What to work on: Your task is to transcribe, without alteration, the lines from the top of the material below through the line bearing "According to HSE06", inclusive.

(Beginning of Task material)

At the r2SCAN+rVV10 level, a free-standing (110) slab of polar orthorhombic (Pca21) HfO₂ with 8 cation layers (polarization along c, H₂O adsorbed on both sides, 1 per side per 36 Å² surface cell) (remark: the same calculation in HSE06 missed its lab check; sensitive to the arrangement of H; the k-mesh can miss a band edge) shows an ionisation potential from the bulk valence band maximum averaged over the two faces of 6.51 eV.
According to HSE06 on r2SCAN+rVV10 geometries, an m-Hf₀.₅Zr₀.₅O₂ (001) slab in vacuum (P21/c, 8 cation layers) (alternating Hf and Zr planes, in-plane lattice parameters relaxed, as-cut areas used, clean surfaces) (remark: this method missed its lab check; the k-mesh can miss a band edge) has a bulk-referenced IP of the surface with the higher vacuum energy of 8.67 eV and a bulk-referenced ionization potential on the side with the lower vacuum level of 8.49 eV.
At the HSE06 on r2SCAN+rVV10 geometries level, a free-standing (001) slab of polar orthorhombic (Pca21) ZrO₂ with 6 cation layers (polar along c, added NH₂⁻/H⁺ ion pairs at 1 per 27 Å² cell, anion on the positive face and cation on the negative) (remark: this method missed its lab check; sensitive to the arrangement of H; the k-mesh can miss a band edge) shows a bulk-referenced IP on the positive side of the polarization of 6.18 eV and an ionisation energy from the bulk band edge (polarisation's negative face) of 7.52 eV.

{"formula": "hexagonal Pd6Ge2Si", "sg": "P-6, hexagonal", "xc": "SevenNet-l3i5 (machine-learned potential)", "energy difference ΔE with respect to the P-62m arrangement having 50% dissimilar-atom pairs [meV per atom]": 18.77}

1. CaCoGe2 (space group Cmcm): DFT (r2SCAN) formation energy from the elements -0.41 eV per atom
2. AgLiO (space group I4/mmm, no. 139): DFT (PBE) formation energy from the elements -1.03 eV per atom
3. NiHgF₆ (space group R3̄, no. 148): DFT (r2SCAN) formation energy from the elements -1.70 eV per atom
4. Rb6K3Rh2O9 (space group P1): DFT (r2SCAN) formation energy from the elements -1.21 eV per atom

Simulation summary

Compound; Space group; Case; Functional; Result; experiment
fluorite-type platinum dialuminide; Fm-3m; at the lattice parameters of PtGa₂; WC; "density of electronic states g(E) within roughly 0.2 eV on either side of the Fermi level 0.397 states/eV per atom; mean magnitude of the group velocity on the Fermi surface 9.946 10⁵ m/s"; -
TiScO3; R3c; -; MACE-MPA-0 (machine-learned potential); incompressibility 184 GPa; -
InBAsSb; P3m1; -; PBE+D3; incompressibility 66 GPa; -
ordered Mg₀.₅Hg₀.₅Cl₂; P-4m2; -; PET-OMat-S+D3(BJ) (machine-learned potential); volume per atom 27 Å³ per atom; -
wurtzite aluminum nitride; P6₃mc; -; DFT (PBE); "ρ_calc 3.201 g/cm³; mean distance to the closest neighbouring atom 1.902 angstrom; length of lattice vector a 3.129 angstrom; c 5.016 angstrom; average N-site bond length (4 nearest neighbors) 1.905 angstrom"; density 3.25 g/cm³ (wurtzite, 300 K), a = 3.11, c = 4.979 Å (hexagonal)
TiSnS2Se2; P3m1; on the lattice of HfSnS2Se2; GW (G0W0 from PBE); theoretical Eg^dir 1.261 eV; -
manganic phosphate; Cmcm; +2% equibiaxial strain in (001); SevenNet-0 (machine-learned potential); volume per atom 12 Å³ per atom; -
Pb3ZrTi2O9; P4mm; +0.75% biaxial strain in the (001) plane; DFT (PBE); "hole effective mass mh* harmonically averaged over directions 0.592 mₑ; ΔE vs. the undeformed cell 0.614 meV/atom; mean biaxial stress (tension positive) 0.625 GPa"; -
ordered Ga₀.₅Al₀.₅N; Cm; Cm configuration, 44% heteroatomic pairs; DFT (PBE); formation energy from the elements -0.9 eV per atom; -
Sc2ZrAs2Se2; Pmmm; +3% biaxial strain in the (010) plane; PET-OMat-S (machine-learned potential); volume per atom 24 Å³ per atom; -
disilicon dinitride oxide; Imm2; -; DFT (PBEsol); CBM effective mass 0.50 mₑ; -
ScInN2; P3m1; +3.6% biaxial strain in the (0001) plane, other dimensions held; DFT-LDA; "ΔE vs. the undeformed cell 38.39 meV/atom; mean biaxial stress (tension positive) 11.53 GPa"; -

(End of Task material)

Written answer:
At the r2SCAN+rVV10 level, a free-standing (110) slab of polar orthorhombic (Pca21) HfO₂ with 8 cation layers (polarization along c, H₂O adsorbed on both sides, 1 per side per 36 Å² surface cell) (remark: the same calculation in HSE06 missed its lab check; sensitive to the arrangement of H; the k-mesh can miss a band edge) shows an ionisation potential from the bulk valence band maximum averaged over the two faces of 6.51 eV.
According to HSE06 on r2SCAN+rVV10 geometries, an m-Hf₀.₅Zr₀.₅O₂ (001) slab in vacuum (P21/c, 8 cation layers) (alternating Hf and Zr planes, in-plane lattice parameters relaxed, as-cut areas used, clean surfaces) (remark: this method missed its lab check; the k-mesh can miss a band edge) has a bulk-referenced IP of the surface with the higher vacuum energy of 8.67 eV and a bulk-referenced ionization potential on the side with the lower vacuum level of 8.49 eV.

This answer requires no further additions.